## WORK REQUIRED
Retype only the stretch of lines that starts with the line containing "[ML-r²SCAN] Al4Cu3PS6 (R3, no." and ends with the last line of the records, both included, exactly.

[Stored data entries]
Segment Open

Estimates from a network trained on simulations for materials that may not exist.

[ML-r²SCAN+rVV10 with HSE06 band edges] Y(10-10)/monolayer MoS2 contact (remark: this method failed a lab check): Schottky barrier height for electrons = 0.64 eV
[ML-r²SCAN] Al4Cu3PS6 (R3, no. 146) (remark: without LO-TO splitting): highest phonon wavenumber at q = 0 (without LO–TO splitting) = 474 1/cm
Formula & Symmetry & Method & Bulk modulus [GPa] \\
\hline
Mg$_{3}$O$_{6}$W & R3, rhombohedral & ML-r²SCAN & 156 \\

Segment Closed

## YOUR SOLUTION
[ML-r²SCAN] Al4Cu3PS6 (R3, no. 146) (remark: without LO-TO splitting): highest phonon wavenumber at q = 0 (without LO–TO splitting) = 474 1/cm
Formula & Symmetry & Method & Bulk modulus [GPa] \\
\hline
Mg$_{3}$O$_{6}$W & R3, rhombohedral & ML-r²SCAN & 156 \\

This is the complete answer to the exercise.